- _WORK REQUEST_:
Please report how many lines in the records below contain the word "where", giving only that number.

- _DATA FOR THE TASK_:
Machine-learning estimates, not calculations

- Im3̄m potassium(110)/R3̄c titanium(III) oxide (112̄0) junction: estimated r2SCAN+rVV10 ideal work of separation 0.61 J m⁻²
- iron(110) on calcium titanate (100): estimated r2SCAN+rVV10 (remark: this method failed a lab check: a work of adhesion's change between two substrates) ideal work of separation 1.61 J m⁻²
==
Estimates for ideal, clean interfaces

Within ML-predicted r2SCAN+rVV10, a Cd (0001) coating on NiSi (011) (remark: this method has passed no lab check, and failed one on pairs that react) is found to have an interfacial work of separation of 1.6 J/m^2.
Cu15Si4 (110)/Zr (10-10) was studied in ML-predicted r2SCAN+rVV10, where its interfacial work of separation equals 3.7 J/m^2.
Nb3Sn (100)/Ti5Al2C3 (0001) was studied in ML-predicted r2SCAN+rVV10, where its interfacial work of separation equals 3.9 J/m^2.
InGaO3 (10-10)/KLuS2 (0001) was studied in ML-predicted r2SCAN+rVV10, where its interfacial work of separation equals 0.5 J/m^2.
---
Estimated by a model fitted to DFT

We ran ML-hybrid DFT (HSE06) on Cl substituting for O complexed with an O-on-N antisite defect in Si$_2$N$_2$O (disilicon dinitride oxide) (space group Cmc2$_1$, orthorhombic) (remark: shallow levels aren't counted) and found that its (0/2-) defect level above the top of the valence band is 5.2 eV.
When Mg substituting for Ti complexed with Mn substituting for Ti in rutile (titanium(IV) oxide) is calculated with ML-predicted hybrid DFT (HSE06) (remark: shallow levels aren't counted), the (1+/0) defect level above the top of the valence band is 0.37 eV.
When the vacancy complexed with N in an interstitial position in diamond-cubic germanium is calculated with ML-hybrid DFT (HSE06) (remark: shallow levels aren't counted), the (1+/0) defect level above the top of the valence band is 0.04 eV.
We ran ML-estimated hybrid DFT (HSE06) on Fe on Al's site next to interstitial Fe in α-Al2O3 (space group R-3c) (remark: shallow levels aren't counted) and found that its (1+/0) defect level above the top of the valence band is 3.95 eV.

- _FINISHED EXERCISE_:
3